*About this task*: Repeat exactly, and only, the lines of the entries below from the one with "film of PbFCl-type" through the one with "F-43m ZnS(110) on", both ends included.

*Data to process*:
□ □ □
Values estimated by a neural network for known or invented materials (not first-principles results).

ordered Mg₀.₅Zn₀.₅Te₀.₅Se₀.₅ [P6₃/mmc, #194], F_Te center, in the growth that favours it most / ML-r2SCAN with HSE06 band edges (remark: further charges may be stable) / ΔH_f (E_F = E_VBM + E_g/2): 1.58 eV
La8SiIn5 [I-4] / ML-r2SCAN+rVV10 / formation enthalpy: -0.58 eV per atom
□ □ □
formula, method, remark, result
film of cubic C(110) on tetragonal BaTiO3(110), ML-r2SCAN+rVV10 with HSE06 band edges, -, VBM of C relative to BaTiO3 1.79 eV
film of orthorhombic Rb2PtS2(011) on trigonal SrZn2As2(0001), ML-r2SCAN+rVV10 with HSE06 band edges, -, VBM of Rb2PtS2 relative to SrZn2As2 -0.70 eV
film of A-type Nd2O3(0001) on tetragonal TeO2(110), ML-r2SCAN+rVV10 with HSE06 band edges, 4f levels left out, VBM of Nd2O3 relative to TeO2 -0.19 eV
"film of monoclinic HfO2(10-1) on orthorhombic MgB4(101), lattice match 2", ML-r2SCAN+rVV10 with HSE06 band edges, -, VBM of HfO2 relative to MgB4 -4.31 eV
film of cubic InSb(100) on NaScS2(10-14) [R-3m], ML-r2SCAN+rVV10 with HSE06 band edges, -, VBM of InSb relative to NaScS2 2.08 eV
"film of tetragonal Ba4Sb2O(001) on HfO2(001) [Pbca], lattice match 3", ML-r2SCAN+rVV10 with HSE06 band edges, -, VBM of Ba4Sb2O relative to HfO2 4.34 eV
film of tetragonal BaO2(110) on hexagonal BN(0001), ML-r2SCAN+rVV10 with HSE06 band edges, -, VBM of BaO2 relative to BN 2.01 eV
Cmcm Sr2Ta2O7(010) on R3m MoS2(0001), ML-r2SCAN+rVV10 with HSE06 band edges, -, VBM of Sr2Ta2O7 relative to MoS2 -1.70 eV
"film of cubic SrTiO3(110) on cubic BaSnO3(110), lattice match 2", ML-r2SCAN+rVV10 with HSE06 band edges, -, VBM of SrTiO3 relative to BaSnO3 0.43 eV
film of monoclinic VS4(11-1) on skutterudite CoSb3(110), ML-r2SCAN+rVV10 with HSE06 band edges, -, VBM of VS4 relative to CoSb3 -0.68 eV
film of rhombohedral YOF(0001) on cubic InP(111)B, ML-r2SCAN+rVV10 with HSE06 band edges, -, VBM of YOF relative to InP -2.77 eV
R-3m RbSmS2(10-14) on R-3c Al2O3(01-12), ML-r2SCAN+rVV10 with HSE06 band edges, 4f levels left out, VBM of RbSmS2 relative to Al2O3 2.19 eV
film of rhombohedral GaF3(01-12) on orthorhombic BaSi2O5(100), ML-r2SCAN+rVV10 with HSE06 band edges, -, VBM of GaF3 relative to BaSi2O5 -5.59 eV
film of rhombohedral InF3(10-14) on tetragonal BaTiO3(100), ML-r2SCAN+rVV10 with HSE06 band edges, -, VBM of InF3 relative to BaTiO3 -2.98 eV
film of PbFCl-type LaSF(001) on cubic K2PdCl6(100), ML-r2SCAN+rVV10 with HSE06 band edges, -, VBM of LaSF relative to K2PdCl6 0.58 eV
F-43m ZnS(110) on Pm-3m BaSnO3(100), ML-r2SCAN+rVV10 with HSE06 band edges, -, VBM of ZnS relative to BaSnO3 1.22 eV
□ □ □
*Worked solution*:
film of PbFCl-type LaSF(001) on cubic K2PdCl6(100), ML-r2SCAN+rVV10 with HSE06 band edges, -, VBM of LaSF relative to K2PdCl6 0.58 eV
F-43m ZnS(110) on Pm-3m BaSnO3(100), ML-r2SCAN+rVV10 with HSE06 band edges, -, VBM of ZnS relative to BaSnO3 1.22 eV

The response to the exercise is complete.